Requirement:
Each line in the entries below that holds the string "remark" is to be listed.

--- START ---

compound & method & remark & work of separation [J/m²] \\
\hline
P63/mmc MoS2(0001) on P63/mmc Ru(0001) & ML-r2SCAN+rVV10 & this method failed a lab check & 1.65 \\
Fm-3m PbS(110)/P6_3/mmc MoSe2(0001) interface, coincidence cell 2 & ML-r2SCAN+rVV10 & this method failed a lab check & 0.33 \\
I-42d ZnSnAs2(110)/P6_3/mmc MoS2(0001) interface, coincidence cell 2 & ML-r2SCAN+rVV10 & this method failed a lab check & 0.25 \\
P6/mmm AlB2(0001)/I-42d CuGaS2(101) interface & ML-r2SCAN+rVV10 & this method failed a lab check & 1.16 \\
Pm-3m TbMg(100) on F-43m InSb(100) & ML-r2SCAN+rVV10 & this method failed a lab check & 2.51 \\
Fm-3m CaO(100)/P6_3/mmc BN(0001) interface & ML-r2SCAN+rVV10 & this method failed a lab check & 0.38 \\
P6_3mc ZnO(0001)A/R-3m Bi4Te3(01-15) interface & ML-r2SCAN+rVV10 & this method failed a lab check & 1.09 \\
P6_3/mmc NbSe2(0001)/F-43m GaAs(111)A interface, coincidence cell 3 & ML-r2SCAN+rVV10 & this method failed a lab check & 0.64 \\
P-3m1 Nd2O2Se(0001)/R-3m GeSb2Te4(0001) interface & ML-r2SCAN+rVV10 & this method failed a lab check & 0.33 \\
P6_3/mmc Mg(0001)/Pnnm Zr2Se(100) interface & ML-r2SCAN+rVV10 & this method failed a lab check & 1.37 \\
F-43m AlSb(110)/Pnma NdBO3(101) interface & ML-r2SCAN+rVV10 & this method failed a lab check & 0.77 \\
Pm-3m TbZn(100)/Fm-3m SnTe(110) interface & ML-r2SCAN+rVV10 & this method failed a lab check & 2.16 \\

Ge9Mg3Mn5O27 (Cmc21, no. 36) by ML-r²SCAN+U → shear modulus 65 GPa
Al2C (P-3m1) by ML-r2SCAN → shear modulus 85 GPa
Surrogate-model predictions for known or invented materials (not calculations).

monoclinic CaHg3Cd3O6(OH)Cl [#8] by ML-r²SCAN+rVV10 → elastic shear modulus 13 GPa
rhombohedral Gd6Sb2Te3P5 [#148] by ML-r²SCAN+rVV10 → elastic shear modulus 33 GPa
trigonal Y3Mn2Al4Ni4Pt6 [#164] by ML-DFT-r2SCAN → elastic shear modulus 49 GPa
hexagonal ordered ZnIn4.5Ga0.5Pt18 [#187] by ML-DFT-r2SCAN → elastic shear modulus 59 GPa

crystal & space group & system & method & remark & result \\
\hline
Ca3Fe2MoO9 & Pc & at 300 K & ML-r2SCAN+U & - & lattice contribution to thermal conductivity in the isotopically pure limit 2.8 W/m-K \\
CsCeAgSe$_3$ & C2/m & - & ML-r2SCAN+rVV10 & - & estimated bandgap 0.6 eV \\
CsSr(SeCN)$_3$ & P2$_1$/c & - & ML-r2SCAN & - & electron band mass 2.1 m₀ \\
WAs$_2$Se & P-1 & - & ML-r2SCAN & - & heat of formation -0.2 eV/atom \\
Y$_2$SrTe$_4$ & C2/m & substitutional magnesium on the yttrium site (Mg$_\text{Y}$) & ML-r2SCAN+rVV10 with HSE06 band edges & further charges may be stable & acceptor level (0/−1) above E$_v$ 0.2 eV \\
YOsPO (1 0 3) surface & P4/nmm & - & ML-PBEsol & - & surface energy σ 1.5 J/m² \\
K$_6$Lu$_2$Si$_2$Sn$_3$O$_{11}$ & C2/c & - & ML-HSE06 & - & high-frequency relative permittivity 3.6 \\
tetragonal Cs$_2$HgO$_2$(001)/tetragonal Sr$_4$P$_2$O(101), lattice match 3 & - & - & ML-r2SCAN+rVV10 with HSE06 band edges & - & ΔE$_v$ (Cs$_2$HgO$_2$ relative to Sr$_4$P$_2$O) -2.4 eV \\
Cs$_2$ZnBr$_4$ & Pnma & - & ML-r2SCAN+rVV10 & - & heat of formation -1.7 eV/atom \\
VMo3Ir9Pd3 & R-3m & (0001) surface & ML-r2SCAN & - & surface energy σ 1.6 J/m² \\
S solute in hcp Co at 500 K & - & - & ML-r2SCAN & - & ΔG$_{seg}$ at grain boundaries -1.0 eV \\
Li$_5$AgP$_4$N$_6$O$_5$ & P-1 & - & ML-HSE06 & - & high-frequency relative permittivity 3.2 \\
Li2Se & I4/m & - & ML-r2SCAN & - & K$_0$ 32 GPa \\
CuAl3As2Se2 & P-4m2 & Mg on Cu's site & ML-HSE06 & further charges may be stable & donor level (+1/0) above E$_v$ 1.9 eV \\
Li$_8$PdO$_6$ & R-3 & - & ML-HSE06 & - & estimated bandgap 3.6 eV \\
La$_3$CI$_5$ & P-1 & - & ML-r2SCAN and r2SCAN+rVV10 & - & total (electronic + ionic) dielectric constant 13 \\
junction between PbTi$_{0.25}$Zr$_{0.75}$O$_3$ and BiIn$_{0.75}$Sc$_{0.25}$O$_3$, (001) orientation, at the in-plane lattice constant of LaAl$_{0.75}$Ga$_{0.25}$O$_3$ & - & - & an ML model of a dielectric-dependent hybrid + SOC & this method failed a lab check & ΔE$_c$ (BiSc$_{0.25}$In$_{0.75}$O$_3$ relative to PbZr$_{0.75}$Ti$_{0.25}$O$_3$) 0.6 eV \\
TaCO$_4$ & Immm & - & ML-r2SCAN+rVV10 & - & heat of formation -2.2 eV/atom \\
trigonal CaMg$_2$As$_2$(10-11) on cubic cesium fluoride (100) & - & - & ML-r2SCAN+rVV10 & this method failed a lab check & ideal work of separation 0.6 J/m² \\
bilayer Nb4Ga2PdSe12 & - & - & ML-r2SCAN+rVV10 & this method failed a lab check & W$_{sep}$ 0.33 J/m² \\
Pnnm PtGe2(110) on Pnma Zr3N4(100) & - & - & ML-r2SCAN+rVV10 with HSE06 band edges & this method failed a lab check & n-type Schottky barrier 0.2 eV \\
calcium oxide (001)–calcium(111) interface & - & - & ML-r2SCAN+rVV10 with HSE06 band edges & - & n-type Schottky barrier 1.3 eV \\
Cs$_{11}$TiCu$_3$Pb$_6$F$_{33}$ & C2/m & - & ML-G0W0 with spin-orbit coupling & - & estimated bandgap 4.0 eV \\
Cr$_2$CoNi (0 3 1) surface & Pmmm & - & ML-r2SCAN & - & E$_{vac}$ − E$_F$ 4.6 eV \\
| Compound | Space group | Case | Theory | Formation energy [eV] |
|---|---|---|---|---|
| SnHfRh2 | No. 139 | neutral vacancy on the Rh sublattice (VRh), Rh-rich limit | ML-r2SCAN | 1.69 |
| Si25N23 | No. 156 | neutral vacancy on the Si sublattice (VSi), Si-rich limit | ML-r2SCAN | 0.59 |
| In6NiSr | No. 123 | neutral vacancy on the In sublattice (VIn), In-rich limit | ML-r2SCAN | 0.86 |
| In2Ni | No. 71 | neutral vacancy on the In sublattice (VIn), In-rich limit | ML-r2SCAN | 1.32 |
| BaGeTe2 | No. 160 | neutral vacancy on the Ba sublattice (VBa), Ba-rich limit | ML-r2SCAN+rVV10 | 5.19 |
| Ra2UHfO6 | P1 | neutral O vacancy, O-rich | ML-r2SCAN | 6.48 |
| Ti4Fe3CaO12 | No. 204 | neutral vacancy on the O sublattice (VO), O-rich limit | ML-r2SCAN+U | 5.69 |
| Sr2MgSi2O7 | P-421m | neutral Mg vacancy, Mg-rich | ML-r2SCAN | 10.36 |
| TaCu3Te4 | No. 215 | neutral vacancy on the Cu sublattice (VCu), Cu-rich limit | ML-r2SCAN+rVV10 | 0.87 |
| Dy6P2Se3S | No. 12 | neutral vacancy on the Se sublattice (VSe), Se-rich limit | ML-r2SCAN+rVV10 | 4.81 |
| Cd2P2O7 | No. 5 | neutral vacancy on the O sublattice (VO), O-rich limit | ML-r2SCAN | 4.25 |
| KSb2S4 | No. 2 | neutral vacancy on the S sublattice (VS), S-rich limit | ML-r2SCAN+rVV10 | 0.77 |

--- END ---

Your solution:
compound & method & remark & work of separation [J/m²] \\
crystal & space group & system & method & remark & result \\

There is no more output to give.